Of the material below, the lines to be retyped are those from the line containing "Na7BiMg2HgMoO12 & P2" through the line containing "heat of solution", inclusive; reproduce them exactly.

§ **DATASET EXTRACT**
######
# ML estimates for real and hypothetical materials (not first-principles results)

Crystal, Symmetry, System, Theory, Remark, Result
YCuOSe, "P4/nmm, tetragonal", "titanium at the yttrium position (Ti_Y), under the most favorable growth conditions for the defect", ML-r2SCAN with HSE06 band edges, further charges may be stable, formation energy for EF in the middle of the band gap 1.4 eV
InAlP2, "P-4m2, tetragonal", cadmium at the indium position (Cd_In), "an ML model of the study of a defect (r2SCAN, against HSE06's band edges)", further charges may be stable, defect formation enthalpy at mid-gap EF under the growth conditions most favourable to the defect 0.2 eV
######
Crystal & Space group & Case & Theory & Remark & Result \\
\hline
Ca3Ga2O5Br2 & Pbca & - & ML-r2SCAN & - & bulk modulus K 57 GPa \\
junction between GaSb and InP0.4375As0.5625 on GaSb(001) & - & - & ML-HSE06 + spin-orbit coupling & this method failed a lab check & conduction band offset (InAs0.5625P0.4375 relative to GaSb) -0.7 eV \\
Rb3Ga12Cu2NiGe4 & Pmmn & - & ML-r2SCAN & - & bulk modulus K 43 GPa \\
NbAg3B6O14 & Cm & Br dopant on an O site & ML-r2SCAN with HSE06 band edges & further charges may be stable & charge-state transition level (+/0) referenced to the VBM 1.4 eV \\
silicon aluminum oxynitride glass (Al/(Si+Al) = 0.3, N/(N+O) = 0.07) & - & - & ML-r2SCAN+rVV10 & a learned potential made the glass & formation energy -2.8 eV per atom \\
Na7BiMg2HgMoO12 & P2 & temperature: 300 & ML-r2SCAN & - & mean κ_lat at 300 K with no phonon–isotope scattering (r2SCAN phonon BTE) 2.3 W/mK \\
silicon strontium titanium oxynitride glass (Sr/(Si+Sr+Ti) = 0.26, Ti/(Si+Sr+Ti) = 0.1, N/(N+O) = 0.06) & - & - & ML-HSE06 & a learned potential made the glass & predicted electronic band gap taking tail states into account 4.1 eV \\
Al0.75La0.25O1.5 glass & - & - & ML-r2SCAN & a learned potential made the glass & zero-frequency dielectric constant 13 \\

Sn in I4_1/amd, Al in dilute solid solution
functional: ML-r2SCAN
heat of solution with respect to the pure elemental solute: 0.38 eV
######
§ **YOUR RESPONSE**
Na7BiMg2HgMoO12 & P2 & temperature: 300 & ML-r2SCAN & - & mean κ_lat at 300 K with no phonon–isotope scattering (r2SCAN phonon BTE) 2.3 W/mK \\
silicon strontium titanium oxynitride glass (Sr/(Si+Sr+Ti) = 0.26, Ti/(Si+Sr+Ti) = 0.1, N/(N+O) = 0.06) & - & - & ML-HSE06 & a learned potential made the glass & predicted electronic band gap taking tail states into account 4.1 eV \\
Al0.75La0.25O1.5 glass & - & - & ML-r2SCAN & a learned potential made the glass & zero-frequency dielectric constant 13 \\

Sn in I4_1/amd, Al in dilute solid solution
functional: ML-r2SCAN
heat of solution with respect to the pure elemental solute: 0.38 eV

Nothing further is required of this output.